*WHAT YOU ARE ASKED TO DO*. Reproduce the records that follow exactly as they are written.

*TASK DATA*.
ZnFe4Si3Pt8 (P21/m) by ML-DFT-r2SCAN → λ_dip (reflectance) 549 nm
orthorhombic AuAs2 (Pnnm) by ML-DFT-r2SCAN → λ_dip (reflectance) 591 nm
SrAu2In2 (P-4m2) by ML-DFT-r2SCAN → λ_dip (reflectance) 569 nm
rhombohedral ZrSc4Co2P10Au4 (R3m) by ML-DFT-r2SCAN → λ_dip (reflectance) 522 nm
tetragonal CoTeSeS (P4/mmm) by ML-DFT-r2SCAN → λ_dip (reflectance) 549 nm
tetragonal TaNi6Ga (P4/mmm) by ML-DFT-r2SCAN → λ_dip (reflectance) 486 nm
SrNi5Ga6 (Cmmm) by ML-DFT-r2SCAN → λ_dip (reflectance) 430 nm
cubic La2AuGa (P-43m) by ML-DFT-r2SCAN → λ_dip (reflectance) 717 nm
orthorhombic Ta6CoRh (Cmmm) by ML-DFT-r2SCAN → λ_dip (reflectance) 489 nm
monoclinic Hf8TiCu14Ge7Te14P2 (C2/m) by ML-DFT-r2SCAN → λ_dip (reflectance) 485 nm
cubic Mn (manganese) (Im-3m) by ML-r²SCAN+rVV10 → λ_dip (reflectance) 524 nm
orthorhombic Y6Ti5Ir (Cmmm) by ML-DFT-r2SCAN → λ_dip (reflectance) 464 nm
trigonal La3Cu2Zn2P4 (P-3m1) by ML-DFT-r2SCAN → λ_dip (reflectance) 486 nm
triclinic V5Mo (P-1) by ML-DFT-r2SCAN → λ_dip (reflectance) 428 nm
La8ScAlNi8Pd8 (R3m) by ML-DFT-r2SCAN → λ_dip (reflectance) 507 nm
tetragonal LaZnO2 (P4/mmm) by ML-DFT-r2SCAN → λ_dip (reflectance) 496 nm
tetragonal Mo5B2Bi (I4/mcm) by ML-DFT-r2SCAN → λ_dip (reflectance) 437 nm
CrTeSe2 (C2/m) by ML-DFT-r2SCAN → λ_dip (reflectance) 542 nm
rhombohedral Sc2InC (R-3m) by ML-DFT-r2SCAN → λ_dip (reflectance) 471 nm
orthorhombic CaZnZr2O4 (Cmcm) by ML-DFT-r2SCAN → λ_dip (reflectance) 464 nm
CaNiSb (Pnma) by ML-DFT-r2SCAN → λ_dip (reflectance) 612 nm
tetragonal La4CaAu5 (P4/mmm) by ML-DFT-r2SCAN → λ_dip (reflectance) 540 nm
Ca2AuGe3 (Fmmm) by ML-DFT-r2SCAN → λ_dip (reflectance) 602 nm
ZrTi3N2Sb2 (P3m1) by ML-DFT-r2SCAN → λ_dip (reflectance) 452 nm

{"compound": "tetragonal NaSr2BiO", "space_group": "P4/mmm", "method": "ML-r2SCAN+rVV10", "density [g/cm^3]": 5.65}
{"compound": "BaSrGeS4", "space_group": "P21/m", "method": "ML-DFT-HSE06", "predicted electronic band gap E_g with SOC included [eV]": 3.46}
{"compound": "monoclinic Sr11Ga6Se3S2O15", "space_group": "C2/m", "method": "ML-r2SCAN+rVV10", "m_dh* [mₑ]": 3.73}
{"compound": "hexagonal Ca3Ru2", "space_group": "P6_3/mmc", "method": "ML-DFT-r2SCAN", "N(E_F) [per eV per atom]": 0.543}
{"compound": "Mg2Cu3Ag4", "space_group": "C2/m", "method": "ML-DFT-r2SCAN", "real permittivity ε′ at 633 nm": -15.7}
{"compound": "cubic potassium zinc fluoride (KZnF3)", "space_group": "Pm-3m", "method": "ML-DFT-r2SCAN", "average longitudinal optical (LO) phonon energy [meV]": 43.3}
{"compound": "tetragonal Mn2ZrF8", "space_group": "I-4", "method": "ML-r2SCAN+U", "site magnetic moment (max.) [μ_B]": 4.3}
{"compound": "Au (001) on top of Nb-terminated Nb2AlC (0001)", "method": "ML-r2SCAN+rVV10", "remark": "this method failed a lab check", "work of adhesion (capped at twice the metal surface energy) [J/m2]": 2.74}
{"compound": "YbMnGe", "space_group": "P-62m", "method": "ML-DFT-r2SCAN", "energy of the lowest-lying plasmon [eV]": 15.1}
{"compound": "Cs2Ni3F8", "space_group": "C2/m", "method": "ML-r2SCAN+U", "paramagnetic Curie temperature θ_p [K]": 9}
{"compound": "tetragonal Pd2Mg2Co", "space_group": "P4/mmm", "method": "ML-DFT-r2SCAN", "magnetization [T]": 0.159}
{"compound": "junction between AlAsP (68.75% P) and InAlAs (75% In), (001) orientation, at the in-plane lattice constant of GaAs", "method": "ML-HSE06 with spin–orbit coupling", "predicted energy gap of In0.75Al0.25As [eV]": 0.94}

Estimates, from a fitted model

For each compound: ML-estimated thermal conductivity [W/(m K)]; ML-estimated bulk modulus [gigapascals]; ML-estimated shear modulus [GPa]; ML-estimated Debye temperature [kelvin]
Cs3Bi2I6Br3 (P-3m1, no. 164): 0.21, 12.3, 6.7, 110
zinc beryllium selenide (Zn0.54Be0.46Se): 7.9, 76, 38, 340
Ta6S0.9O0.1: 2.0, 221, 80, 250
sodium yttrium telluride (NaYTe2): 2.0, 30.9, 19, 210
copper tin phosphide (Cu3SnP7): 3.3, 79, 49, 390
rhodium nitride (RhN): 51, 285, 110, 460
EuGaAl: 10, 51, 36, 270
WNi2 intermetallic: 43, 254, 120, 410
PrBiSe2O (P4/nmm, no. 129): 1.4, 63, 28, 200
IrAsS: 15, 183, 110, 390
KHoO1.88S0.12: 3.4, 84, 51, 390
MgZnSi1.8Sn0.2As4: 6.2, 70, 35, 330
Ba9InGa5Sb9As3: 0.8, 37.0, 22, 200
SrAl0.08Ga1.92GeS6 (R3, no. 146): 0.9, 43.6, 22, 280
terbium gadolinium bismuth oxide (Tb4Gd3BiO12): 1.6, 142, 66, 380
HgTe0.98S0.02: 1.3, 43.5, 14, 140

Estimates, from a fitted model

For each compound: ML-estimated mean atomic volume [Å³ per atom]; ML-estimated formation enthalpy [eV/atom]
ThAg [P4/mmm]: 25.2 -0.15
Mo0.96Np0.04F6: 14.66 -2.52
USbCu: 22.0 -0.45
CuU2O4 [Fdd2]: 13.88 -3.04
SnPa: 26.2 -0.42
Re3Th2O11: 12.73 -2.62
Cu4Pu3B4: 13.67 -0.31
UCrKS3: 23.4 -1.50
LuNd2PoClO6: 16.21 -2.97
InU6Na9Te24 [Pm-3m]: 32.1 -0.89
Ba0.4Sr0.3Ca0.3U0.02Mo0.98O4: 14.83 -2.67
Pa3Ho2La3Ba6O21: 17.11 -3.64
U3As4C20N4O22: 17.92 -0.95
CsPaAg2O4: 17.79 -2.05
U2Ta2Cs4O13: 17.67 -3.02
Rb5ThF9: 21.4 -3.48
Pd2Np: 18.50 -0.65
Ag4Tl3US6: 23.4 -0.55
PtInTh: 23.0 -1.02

*WRITTEN SOLUTION*.
ZnFe4Si3Pt8 (P21/m) by ML-DFT-r2SCAN → λ_dip (reflectance) 549 nm
orthorhombic AuAs2 (Pnnm) by ML-DFT-r2SCAN → λ_dip (reflectance) 591 nm
SrAu2In2 (P-4m2) by ML-DFT-r2SCAN → λ_dip (reflectance) 569 nm
rhombohedral ZrSc4Co2P10Au4 (R3m) by ML-DFT-r2SCAN → λ_dip (reflectance) 522 nm
tetragonal CoTeSeS (P4/mmm) by ML-DFT-r2SCAN → λ_dip (reflectance) 549 nm
tetragonal TaNi6Ga (P4/mmm) by ML-DFT-r2SCAN → λ_dip (reflectance) 486 nm
SrNi5Ga6 (Cmmm) by ML-DFT-r2SCAN → λ_dip (reflectance) 430 nm
cubic La2AuGa (P-43m) by ML-DFT-r2SCAN → λ_dip (reflectance) 717 nm
orthorhombic Ta6CoRh (Cmmm) by ML-DFT-r2SCAN → λ_dip (reflectance) 489 nm
monoclinic Hf8TiCu14Ge7Te14P2 (C2/m) by ML-DFT-r2SCAN → λ_dip (reflectance) 485 nm
cubic Mn (manganese) (Im-3m) by ML-r²SCAN+rVV10 → λ_dip (reflectance) 524 nm
orthorhombic Y6Ti5Ir (Cmmm) by ML-DFT-r2SCAN → λ_dip (reflectance) 464 nm
trigonal La3Cu2Zn2P4 (P-3m1) by ML-DFT-r2SCAN → λ_dip (reflectance) 486 nm
triclinic V5Mo (P-1) by ML-DFT-r2SCAN → λ_dip (reflectance) 428 nm
La8ScAlNi8Pd8 (R3m) by ML-DFT-r2SCAN → λ_dip (reflectance) 507 nm
tetragonal LaZnO2 (P4/mmm) by ML-DFT-r2SCAN → λ_dip (reflectance) 496 nm
tetragonal Mo5B2Bi (I4/mcm) by ML-DFT-r2SCAN → λ_dip (reflectance) 437 nm
CrTeSe2 (C2/m) by ML-DFT-r2SCAN → λ_dip (reflectance) 542 nm
rhombohedral Sc2InC (R-3m) by ML-DFT-r2SCAN → λ_dip (reflectance) 471 nm
orthorhombic CaZnZr2O4 (Cmcm) by ML-DFT-r2SCAN → λ_dip (reflectance) 464 nm
CaNiSb (Pnma) by ML-DFT-r2SCAN → λ_dip (reflectance) 612 nm
tetragonal La4CaAu5 (P4/mmm) by ML-DFT-r2SCAN → λ_dip (reflectance) 540 nm
Ca2AuGe3 (Fmmm) by ML-DFT-r2SCAN → λ_dip (reflectance) 602 nm
ZrTi3N2Sb2 (P3m1) by ML-DFT-r2SCAN → λ_dip (reflectance) 452 nm

{"compound": "tetragonal NaSr2BiO", "space_group": "P4/mmm", "method": "ML-r2SCAN+rVV10", "density [g/cm^3]": 5.65}
{"compound": "BaSrGeS4", "space_group": "P21/m", "method": "ML-DFT-HSE06", "predicted electronic band gap E_g with SOC included [eV]": 3.46}
{"compound": "monoclinic Sr11Ga6Se3S2O15", "space_group": "C2/m", "method": "ML-r2SCAN+rVV10", "m_dh* [mₑ]": 3.73}
{"compound": "hexagonal Ca3Ru2", "space_group": "P6_3/mmc", "method": "ML-DFT-r2SCAN", "N(E_F) [per eV per atom]": 0.543}
{"compound": "Mg2Cu3Ag4", "space_group": "C2/m", "method": "ML-DFT-r2SCAN", "real permittivity ε′ at 633 nm": -15.7}
{"compound": "cubic potassium zinc fluoride (KZnF3)", "space_group": "Pm-3m", "method": "ML-DFT-r2SCAN", "average longitudinal optical (LO) phonon energy [meV]": 43.3}
{"compound": "tetragonal Mn2ZrF8", "space_group": "I-4", "method": "ML-r2SCAN+U", "site magnetic moment (max.) [μ_B]": 4.3}
{"compound": "Au (001) on top of Nb-terminated Nb2AlC (0001)", "method": "ML-r2SCAN+rVV10", "remark": "this method failed a lab check", "work of adhesion (capped at twice the metal surface energy) [J/m2]": 2.74}
{"compound": "YbMnGe", "space_group": "P-62m", "method": "ML-DFT-r2SCAN", "energy of the lowest-lying plasmon [eV]": 15.1}
{"compound": "Cs2Ni3F8", "space_group": "C2/m", "method": "ML-r2SCAN+U", "paramagnetic Curie temperature θ_p [K]": 9}
{"compound": "tetragonal Pd2Mg2Co", "space_group": "P4/mmm", "method": "ML-DFT-r2SCAN", "magnetization [T]": 0.159}
{"compound": "junction between AlAsP (68.75% P) and InAlAs (75% In), (001) orientation, at the in-plane lattice constant of GaAs", "method": "ML-HSE06 with spin–orbit coupling", "predicted energy gap of In0.75Al0.25As [eV]": 0.94}

Estimates, from a fitted model

For each compound: ML-estimated thermal conductivity [W/(m K)]; ML-estimated bulk modulus [gigapascals]; ML-estimated shear modulus [GPa]; ML-estimated Debye temperature [kelvin]
Cs3Bi2I6Br3 (P-3m1, no. 164): 0.21, 12.3, 6.7, 110
zinc beryllium selenide (Zn0.54Be0.46Se): 7.9, 76, 38, 340
Ta6S0.9O0.1: 2.0, 221, 80, 250
sodium yttrium telluride (NaYTe2): 2.0, 30.9, 19, 210
copper tin phosphide (Cu3SnP7): 3.3, 79, 49, 390
rhodium nitride (RhN): 51, 285, 110, 460
EuGaAl: 10, 51, 36, 270
WNi2 intermetallic: 43, 254, 120, 410
PrBiSe2O (P4/nmm, no. 129): 1.4, 63, 28, 200
IrAsS: 15, 183, 110, 390
KHoO1.88S0.12: 3.4, 84, 51, 390
MgZnSi1.8Sn0.2As4: 6.2, 70, 35, 330
Ba9InGa5Sb9As3: 0.8, 37.0, 22, 200
SrAl0.08Ga1.92GeS6 (R3, no. 146): 0.9, 43.6, 22, 280
terbium gadolinium bismuth oxide (Tb4Gd3BiO12): 1.6, 142, 66, 380
HgTe0.98S0.02: 1.3, 43.5, 14, 140

Estimates, from a fitted model

For each compound: ML-estimated mean atomic volume [Å³ per atom]; ML-estimated formation enthalpy [eV/atom]
ThAg [P4/mmm]: 25.2 -0.15
Mo0.96Np0.04F6: 14.66 -2.52
USbCu: 22.0 -0.45
CuU2O4 [Fdd2]: 13.88 -3.04
SnPa: 26.2 -0.42
Re3Th2O11: 12.73 -2.62
Cu4Pu3B4: 13.67 -0.31
UCrKS3: 23.4 -1.50
LuNd2PoClO6: 16.21 -2.97
InU6Na9Te24 [Pm-3m]: 32.1 -0.89
Ba0.4Sr0.3Ca0.3U0.02Mo0.98O4: 14.83 -2.67
Pa3Ho2La3Ba6O21: 17.11 -3.64
U3As4C20N4O22: 17.92 -0.95
CsPaAg2O4: 17.79 -2.05
U2Ta2Cs4O13: 17.67 -3.02
Rb5ThF9: 21.4 -3.48
Pd2Np: 18.50 -0.65
Ag4Tl3US6: 23.4 -0.55
PtInTh: 23.0 -1.02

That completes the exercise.